Please copy each line of the records below that includes the word "mean".

(Data provided Opens)

{"formula": "Sn₂SeTe", "sg": "C2/m", "xc": "rev-vdW-DF2", "volume [Å³/atom]": 29.3}
{"formula": "CoTiSbO6", "sg": "P42nm", "xc": "PBE+U", "net spin moment [Bohr magnetons per atom]": 0.00}
{"formula": "SnWO5", "sg": "Pm", "xc": "PBE", "remark": "doubtful", "hole conductivity effective mass (directional harmonic mean) [m₀]": 2.186}
{"formula": "Mn2Pt2GaBi", "sg": "R3m", "case": "spins ferromagnetic", "xc": "PW91", "theoretical electronic band gap [eV]": 0.00}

r2SCAN gives silicon on the gallium site next to a vacant gallium site (SiGa–VGa) in zinc-blende GaAs (F-43m) (in the q = -2 charge state) (remark: such values missed their lab check; one k-point can split like atoms by about 0.3 eV) an initial-state As 3d binding-energy shift from the perfect crystal (one atom 1.2 Å from the defect's centre) of -0.73 eV, an initial-state As 3d binding-energy shift from the perfect crystal (mean over 2 atoms 3.0 Å from the defect's centre) of -1.10 eV, an initial-state As 3d binding-energy shift from the perfect crystal (mean over 2 atoms 3.1 Å from the defect's centre) of -0.10 eV, an initial-state As 3d binding-energy shift from the perfect crystal (one atom 4.0 Å from the defect's centre) of -1.15 eV and an initial-state As 3d binding-energy shift from the perfect crystal (one atom 4.2 Å from the defect's centre) of 0.00 eV.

(Data provided Closes)

» **Task response**
{"formula": "SnWO5", "sg": "Pm", "xc": "PBE", "remark": "doubtful", "hole conductivity effective mass (directional harmonic mean) [m₀]": 2.186}
r2SCAN gives silicon on the gallium site next to a vacant gallium site (SiGa–VGa) in zinc-blende GaAs (F-43m) (in the q = -2 charge state) (remark: such values missed their lab check; one k-point can split like atoms by about 0.3 eV) an initial-state As 3d binding-energy shift from the perfect crystal (one atom 1.2 Å from the defect's centre) of -0.73 eV, an initial-state As 3d binding-energy shift from the perfect crystal (mean over 2 atoms 3.0 Å from the defect's centre) of -1.10 eV, an initial-state As 3d binding-energy shift from the perfect crystal (mean over 2 atoms 3.1 Å from the defect's centre) of -0.10 eV, an initial-state As 3d binding-energy shift from the perfect crystal (one atom 4.0 Å from the defect's centre) of -1.15 eV and an initial-state As 3d binding-energy shift from the perfect crystal (one atom 4.2 Å from the defect's centre) of 0.00 eV.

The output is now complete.